§ **To do**
Please find the lines in the entries below that contain the word "plane", and copy each one.

§ **Material for the task**
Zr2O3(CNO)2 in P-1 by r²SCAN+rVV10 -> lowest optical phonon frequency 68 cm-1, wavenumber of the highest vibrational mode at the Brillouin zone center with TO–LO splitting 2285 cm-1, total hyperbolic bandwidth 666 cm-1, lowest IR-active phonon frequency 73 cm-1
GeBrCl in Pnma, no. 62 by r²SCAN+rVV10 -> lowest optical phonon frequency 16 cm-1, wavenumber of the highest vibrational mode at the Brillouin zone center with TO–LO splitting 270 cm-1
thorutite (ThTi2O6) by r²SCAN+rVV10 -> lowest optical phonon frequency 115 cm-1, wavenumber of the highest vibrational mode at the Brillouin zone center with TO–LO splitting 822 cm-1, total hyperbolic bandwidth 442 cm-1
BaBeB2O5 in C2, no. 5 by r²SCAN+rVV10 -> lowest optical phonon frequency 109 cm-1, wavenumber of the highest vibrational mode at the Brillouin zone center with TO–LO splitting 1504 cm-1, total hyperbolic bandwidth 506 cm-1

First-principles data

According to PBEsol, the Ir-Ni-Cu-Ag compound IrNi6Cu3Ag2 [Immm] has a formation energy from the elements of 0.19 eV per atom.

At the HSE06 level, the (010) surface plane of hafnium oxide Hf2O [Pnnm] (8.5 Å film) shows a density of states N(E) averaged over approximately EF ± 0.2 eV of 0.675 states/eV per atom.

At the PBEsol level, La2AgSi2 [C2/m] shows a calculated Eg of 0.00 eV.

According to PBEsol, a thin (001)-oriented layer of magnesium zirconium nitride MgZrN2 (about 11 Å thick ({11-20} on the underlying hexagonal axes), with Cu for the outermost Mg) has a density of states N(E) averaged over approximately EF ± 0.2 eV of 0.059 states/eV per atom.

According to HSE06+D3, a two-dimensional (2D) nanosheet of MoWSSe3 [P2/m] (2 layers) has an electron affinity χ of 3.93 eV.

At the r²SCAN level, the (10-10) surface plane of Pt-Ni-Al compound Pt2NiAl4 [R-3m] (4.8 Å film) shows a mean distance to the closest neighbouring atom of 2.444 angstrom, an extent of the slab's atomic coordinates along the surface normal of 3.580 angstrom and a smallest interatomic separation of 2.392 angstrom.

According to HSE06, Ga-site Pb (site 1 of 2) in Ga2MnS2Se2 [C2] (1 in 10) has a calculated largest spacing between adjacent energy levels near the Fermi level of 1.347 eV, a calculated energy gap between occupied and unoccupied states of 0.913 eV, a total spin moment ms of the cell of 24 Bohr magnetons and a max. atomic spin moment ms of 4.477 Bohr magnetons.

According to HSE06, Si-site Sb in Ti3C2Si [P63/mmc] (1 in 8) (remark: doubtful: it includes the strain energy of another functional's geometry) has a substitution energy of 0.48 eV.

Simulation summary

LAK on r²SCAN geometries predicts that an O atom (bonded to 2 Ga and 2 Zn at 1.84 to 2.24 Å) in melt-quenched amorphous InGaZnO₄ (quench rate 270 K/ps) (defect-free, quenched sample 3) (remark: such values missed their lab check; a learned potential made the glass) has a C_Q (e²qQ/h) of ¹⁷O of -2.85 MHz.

§ **Exercise result**
At the HSE06 level, the (010) surface plane of hafnium oxide Hf2O [Pnnm] (8.5 Å film) shows a density of states N(E) averaged over approximately EF ± 0.2 eV of 0.675 states/eV per atom.
At the r²SCAN level, the (10-10) surface plane of Pt-Ni-Al compound Pt2NiAl4 [R-3m] (4.8 Å film) shows a mean distance to the closest neighbouring atom of 2.444 angstrom, an extent of the slab's atomic coordinates along the surface normal of 3.580 angstrom and a smallest interatomic separation of 2.392 angstrom.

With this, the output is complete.